■ **YOUR INSTRUCTIONS**
Output every record below exactly.

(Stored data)
═══
First-principles data

| Formula | System | Method | Remark | Result |
|---|---|---|---|---|
| wurtzite GaN | Ga<sub>N</sub> defect, charge +2, spin 1, about C3v symmetry, nucleus: N with 4 Ga at 1.92 to 1.96 Å, 3.3 Å from the atom with the most spin, mean of 3 alike | PBEsol on HSE06 geometries | - | isotropic ¹⁴N hyperfine coupling a 3.33 MHz; axial ¹⁴N hyperfine coupling b (A∥ = a + 2b) 1.00 MHz; quadrupole coupling eQVzz/h of ¹⁴N -0.45 MHz; net spin on the atom (in its Voronoi cell) 0.037 electrons |
| beta-Si<sub>3</sub>N<sub>4</sub> | (B<sub>Si</sub> + V<sub>N</sub>) complex, charge -1, spin 1/2, on the N site with 3 Si at a mean 1.73 Å, about Cs symmetry, nucleus: N with 3 Si at 1.71 to 1.80 Å, 1.8 Å from the atom with the most spin, mean of 2 alike | HSE06 | this charge is never the stable one | isotropic ¹⁴N hyperfine coupling a 22.8 MHz; axial ¹⁴N hyperfine coupling b (A∥ = a + 2b) 1.37 MHz; quadrupole coupling eQVzz/h of ¹⁴N -2.25 MHz; field-gradient asymmetry η 0.13; net spin on the atom (in its Voronoi cell) 0.035 electrons; net s spin on the atom (in its PAW sphere) 0.007 electrons |
| 2H-AlN | C<sub>i</sub> defect, charge 0, spin 1, about Cs symmetry, nucleus: N with 1 C at 1.31 Å and 2 Al at 1.81 to 1.86 Å, 1.31 Å from the atom with the most spin | r²SCAN on HSE06 geometries | the ground state is unsure; in a test radical the isotropic part was over 25% off the all-electron value | isotropic ¹⁴N hyperfine coupling a 16.6 MHz; axial ¹⁴N hyperfine coupling b (A∥ = a + 2b) 9.24 MHz |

Computed values

Compound; Space group; Case; Method; Computed energy gap [eV]; expt.
Al7Ni3Pt2Co2; P4/mmm; -; DFT (LDA); 0.00; -
beta-SnS; Cmcm; +2% biaxial strain in the (001) plane; GW (G0W0 from r2SCAN); 0.81; unstrained SnS (orthorhombic, Pnma): band gap 1.08 eV (single crystal, 300 K, indirect, optical absorption)
C12H24N2S2; P-1; at 1.5 gigapascals; GW (G0W0 from r2SCAN); 4.28; -
chalcopyrite cadmium silicon phosphide; -; -; RS-DDH; 1.94; band gap 2.2 eV
PtTi2SiGe; I4/m; -; HSEsol; 0.00; -
monoclinic aluminium niobate; C2/m; uniaxial strain ε = -0.75% along [010]; DFT (r2SCAN); 4.07; -
PdO2F5; P1; uniaxial strain ε = +2.4% along [001]; mBEEF; 0.00; -
Cu5Ir2; R-3m; cell parameters taken from Co2Cu5; DFT (LDA); 0.00; -
Pd2CoTi3Ge3; Amm2; -; DFT (r2SCAN); 0.00; -
Ni2Ce3B2N3; I4/mmm; (001) in-plane biaxial strain of +1%; HISS; 0.00; -
Al4CoRh2Ag; R-3m; -; hybrid DFT (HSE06); 0.00; -
TiNb8; I4/mmm; (100) in-plane biaxial strain of -3.6%; hybrid DFT (HSE06); 0.00; -
In6Co; P4/mmm; -; DFT (r2SCAN); 0.00; -
GaZn2AuCa; I4mm; -; rev-vdW-DF2; 0.00; -
Cr4N3; I4/mmm; -; PBEsol+DMFT; 0.00; -
PtCo4Si5; P4/m; -; PBEsol+SOC; 0.00; -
═══
■ **FINAL ANSWER**
First-principles data

| Formula | System | Method | Remark | Result |
|---|---|---|---|---|
| wurtzite GaN | Ga<sub>N</sub> defect, charge +2, spin 1, about C3v symmetry, nucleus: N with 4 Ga at 1.92 to 1.96 Å, 3.3 Å from the atom with the most spin, mean of 3 alike | PBEsol on HSE06 geometries | - | isotropic ¹⁴N hyperfine coupling a 3.33 MHz; axial ¹⁴N hyperfine coupling b (A∥ = a + 2b) 1.00 MHz; quadrupole coupling eQVzz/h of ¹⁴N -0.45 MHz; net spin on the atom (in its Voronoi cell) 0.037 electrons |
| beta-Si<sub>3</sub>N<sub>4</sub> | (B<sub>Si</sub> + V<sub>N</sub>) complex, charge -1, spin 1/2, on the N site with 3 Si at a mean 1.73 Å, about Cs symmetry, nucleus: N with 3 Si at 1.71 to 1.80 Å, 1.8 Å from the atom with the most spin, mean of 2 alike | HSE06 | this charge is never the stable one | isotropic ¹⁴N hyperfine coupling a 22.8 MHz; axial ¹⁴N hyperfine coupling b (A∥ = a + 2b) 1.37 MHz; quadrupole coupling eQVzz/h of ¹⁴N -2.25 MHz; field-gradient asymmetry η 0.13; net spin on the atom (in its Voronoi cell) 0.035 electrons; net s spin on the atom (in its PAW sphere) 0.007 electrons |
| 2H-AlN | C<sub>i</sub> defect, charge 0, spin 1, about Cs symmetry, nucleus: N with 1 C at 1.31 Å and 2 Al at 1.81 to 1.86 Å, 1.31 Å from the atom with the most spin | r²SCAN on HSE06 geometries | the ground state is unsure; in a test radical the isotropic part was over 25% off the all-electron value | isotropic ¹⁴N hyperfine coupling a 16.6 MHz; axial ¹⁴N hyperfine coupling b (A∥ = a + 2b) 9.24 MHz |

Computed values

Compound; Space group; Case; Method; Computed energy gap [eV]; expt.
Al7Ni3Pt2Co2; P4/mmm; -; DFT (LDA); 0.00; -
beta-SnS; Cmcm; +2% biaxial strain in the (001) plane; GW (G0W0 from r2SCAN); 0.81; unstrained SnS (orthorhombic, Pnma): band gap 1.08 eV (single crystal, 300 K, indirect, optical absorption)
C12H24N2S2; P-1; at 1.5 gigapascals; GW (G0W0 from r2SCAN); 4.28; -
chalcopyrite cadmium silicon phosphide; -; -; RS-DDH; 1.94; band gap 2.2 eV
PtTi2SiGe; I4/m; -; HSEsol; 0.00; -
monoclinic aluminium niobate; C2/m; uniaxial strain ε = -0.75% along [010]; DFT (r2SCAN); 4.07; -
PdO2F5; P1; uniaxial strain ε = +2.4% along [001]; mBEEF; 0.00; -
Cu5Ir2; R-3m; cell parameters taken from Co2Cu5; DFT (LDA); 0.00; -
Pd2CoTi3Ge3; Amm2; -; DFT (r2SCAN); 0.00; -
Ni2Ce3B2N3; I4/mmm; (001) in-plane biaxial strain of +1%; HISS; 0.00; -
Al4CoRh2Ag; R-3m; -; hybrid DFT (HSE06); 0.00; -
TiNb8; I4/mmm; (100) in-plane biaxial strain of -3.6%; hybrid DFT (HSE06); 0.00; -
In6Co; P4/mmm; -; DFT (r2SCAN); 0.00; -
GaZn2AuCa; I4mm; -; rev-vdW-DF2; 0.00; -
Cr4N3; I4/mmm; -; PBEsol+DMFT; 0.00; -
PtCo4Si5; P4/m; -; PBEsol+SOC; 0.00; -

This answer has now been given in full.